Look through the listing and report every line that has "effective" in it.

MATERIALS PROVIDED
__________
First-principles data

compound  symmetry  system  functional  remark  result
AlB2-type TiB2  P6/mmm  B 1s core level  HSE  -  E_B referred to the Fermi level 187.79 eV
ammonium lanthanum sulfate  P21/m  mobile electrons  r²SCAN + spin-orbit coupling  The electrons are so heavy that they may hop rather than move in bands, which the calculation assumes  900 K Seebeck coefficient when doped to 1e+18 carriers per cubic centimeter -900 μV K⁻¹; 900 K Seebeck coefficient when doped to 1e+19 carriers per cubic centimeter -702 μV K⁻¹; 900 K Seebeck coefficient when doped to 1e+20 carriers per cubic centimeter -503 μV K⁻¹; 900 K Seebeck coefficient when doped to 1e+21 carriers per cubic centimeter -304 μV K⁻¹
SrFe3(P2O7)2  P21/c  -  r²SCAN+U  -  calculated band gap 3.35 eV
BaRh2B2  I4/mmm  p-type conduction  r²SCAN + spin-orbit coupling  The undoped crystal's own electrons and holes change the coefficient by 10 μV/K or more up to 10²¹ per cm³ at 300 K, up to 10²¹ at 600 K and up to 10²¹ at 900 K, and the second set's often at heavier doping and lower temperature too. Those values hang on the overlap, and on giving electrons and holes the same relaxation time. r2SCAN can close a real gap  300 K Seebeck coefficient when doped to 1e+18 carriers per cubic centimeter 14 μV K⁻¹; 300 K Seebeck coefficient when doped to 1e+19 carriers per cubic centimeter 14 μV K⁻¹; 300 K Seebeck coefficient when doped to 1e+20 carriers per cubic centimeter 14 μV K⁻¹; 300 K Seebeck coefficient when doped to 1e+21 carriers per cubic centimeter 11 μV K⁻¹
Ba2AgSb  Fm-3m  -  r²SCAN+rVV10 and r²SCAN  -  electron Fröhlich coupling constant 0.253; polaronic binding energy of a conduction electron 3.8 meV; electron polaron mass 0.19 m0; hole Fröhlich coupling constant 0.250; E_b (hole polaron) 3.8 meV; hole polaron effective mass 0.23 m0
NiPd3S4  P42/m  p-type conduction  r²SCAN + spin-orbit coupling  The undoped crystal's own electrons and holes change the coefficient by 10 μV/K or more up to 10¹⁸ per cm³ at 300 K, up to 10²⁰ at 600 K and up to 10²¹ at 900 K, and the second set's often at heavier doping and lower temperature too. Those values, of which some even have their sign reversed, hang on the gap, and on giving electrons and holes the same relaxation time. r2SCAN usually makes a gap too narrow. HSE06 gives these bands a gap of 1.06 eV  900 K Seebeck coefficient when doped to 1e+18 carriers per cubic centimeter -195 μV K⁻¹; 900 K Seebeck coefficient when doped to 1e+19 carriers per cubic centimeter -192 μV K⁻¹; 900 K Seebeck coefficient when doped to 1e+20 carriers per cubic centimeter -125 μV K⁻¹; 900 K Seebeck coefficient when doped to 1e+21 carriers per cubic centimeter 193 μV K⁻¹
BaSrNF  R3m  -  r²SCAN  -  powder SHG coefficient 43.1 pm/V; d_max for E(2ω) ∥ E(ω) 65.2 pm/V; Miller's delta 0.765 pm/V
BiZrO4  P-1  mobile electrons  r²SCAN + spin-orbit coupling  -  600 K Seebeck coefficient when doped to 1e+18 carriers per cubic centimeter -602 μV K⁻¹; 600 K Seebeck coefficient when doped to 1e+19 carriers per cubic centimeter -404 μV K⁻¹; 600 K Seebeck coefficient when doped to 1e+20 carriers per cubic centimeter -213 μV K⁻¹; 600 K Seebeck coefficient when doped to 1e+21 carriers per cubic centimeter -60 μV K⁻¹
__________
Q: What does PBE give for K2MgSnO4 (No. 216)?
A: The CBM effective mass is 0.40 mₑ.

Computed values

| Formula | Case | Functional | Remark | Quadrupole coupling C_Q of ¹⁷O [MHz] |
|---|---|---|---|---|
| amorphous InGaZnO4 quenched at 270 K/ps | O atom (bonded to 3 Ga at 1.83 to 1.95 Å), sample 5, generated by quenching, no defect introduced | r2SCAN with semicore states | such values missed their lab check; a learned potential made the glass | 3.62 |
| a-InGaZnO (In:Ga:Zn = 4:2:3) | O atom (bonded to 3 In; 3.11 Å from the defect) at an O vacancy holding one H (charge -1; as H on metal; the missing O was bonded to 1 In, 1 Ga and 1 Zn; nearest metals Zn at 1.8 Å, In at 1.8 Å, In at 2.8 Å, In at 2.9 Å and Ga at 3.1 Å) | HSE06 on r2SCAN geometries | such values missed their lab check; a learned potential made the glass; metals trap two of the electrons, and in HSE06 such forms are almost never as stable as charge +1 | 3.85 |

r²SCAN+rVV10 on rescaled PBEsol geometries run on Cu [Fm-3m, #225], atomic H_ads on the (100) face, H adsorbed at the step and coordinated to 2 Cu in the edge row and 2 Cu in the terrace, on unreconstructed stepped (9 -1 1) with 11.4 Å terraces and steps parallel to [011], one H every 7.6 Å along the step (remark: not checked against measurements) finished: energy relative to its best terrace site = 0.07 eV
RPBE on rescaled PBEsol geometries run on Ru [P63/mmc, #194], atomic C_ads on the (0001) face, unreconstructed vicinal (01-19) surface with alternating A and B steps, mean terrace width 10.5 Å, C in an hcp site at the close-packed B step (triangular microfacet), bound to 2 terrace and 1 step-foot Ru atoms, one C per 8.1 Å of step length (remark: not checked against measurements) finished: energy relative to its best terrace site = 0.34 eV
__________
SOLUTION FOR THIS PROBLEM
Ba2AgSb  Fm-3m  -  r²SCAN+rVV10 and r²SCAN  -  electron Fröhlich coupling constant 0.253; polaronic binding energy of a conduction electron 3.8 meV; electron polaron mass 0.19 m0; hole Fröhlich coupling constant 0.250; E_b (hole polaron) 3.8 meV; hole polaron effective mass 0.23 m0
A: The CBM effective mass is 0.40 mₑ.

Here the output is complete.